__Exercise requirements__.
Please copy the lines below exactly, from the first one through the line showing "When the reaction Ru(tmm)(CO)3".

Extracted material Block Start

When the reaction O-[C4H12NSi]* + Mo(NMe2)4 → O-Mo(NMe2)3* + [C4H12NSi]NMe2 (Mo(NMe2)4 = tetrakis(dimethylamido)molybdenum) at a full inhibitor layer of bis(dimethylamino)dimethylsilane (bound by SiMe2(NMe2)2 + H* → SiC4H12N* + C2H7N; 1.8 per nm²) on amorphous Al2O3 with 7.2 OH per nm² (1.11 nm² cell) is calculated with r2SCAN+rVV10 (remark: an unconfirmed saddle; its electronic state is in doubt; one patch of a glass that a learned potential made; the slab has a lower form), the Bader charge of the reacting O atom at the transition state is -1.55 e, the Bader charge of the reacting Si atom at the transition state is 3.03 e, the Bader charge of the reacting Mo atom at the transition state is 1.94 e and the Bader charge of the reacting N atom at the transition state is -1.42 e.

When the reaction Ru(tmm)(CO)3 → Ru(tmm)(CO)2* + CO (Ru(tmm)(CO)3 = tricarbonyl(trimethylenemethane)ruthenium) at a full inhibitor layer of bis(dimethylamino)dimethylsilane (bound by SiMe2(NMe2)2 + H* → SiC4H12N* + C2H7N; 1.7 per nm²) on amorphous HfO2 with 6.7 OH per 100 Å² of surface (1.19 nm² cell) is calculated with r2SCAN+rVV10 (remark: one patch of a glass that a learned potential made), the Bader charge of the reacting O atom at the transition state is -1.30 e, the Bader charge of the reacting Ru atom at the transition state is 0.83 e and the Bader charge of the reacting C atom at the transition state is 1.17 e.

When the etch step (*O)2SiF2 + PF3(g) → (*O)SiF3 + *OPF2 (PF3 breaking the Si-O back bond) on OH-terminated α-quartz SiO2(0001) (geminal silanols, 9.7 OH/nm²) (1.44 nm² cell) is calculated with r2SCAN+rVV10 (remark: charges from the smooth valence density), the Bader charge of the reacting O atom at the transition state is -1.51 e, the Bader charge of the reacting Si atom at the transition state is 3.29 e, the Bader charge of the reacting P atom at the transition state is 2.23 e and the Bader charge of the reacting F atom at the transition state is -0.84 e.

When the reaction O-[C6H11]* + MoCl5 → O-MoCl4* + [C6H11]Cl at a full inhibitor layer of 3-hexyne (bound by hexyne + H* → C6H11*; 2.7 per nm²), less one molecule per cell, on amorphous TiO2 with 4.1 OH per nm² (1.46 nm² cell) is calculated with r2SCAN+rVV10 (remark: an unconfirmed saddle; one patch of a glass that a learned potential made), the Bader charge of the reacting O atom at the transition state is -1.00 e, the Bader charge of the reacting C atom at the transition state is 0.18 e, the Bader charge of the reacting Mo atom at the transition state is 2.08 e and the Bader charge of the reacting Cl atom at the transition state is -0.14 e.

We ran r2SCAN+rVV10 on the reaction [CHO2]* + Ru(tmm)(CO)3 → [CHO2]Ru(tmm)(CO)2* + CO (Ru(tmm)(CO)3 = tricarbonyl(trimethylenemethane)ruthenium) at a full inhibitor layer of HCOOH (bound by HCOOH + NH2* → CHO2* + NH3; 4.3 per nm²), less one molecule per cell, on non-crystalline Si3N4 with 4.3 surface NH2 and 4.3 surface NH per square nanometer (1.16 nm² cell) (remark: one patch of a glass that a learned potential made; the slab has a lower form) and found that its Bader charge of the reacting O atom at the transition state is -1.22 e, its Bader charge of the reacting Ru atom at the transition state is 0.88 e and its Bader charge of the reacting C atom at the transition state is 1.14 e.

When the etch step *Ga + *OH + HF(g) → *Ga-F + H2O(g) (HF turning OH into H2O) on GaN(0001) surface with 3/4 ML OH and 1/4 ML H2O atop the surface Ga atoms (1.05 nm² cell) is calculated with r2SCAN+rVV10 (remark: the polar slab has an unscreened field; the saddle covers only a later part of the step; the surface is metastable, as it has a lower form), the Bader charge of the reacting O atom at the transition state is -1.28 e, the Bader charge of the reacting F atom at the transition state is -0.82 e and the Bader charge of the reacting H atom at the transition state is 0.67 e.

Extracted material Block End

__Output below__.
When the reaction O-[C4H12NSi]* + Mo(NMe2)4 → O-Mo(NMe2)3* + [C4H12NSi]NMe2 (Mo(NMe2)4 = tetrakis(dimethylamido)molybdenum) at a full inhibitor layer of bis(dimethylamino)dimethylsilane (bound by SiMe2(NMe2)2 + H* → SiC4H12N* + C2H7N; 1.8 per nm²) on amorphous Al2O3 with 7.2 OH per nm² (1.11 nm² cell) is calculated with r2SCAN+rVV10 (remark: an unconfirmed saddle; its electronic state is in doubt; one patch of a glass that a learned potential made; the slab has a lower form), the Bader charge of the reacting O atom at the transition state is -1.55 e, the Bader charge of the reacting Si atom at the transition state is 3.03 e, the Bader charge of the reacting Mo atom at the transition state is 1.94 e and the Bader charge of the reacting N atom at the transition state is -1.42 e.

When the reaction Ru(tmm)(CO)3 → Ru(tmm)(CO)2* + CO (Ru(tmm)(CO)3 = tricarbonyl(trimethylenemethane)ruthenium) at a full inhibitor layer of bis(dimethylamino)dimethylsilane (bound by SiMe2(NMe2)2 + H* → SiC4H12N* + C2H7N; 1.7 per nm²) on amorphous HfO2 with 6.7 OH per 100 Å² of surface (1.19 nm² cell) is calculated with r2SCAN+rVV10 (remark: one patch of a glass that a learned potential made), the Bader charge of the reacting O atom at the transition state is -1.30 e, the Bader charge of the reacting Ru atom at the transition state is 0.83 e and the Bader charge of the reacting C atom at the transition state is 1.17 e.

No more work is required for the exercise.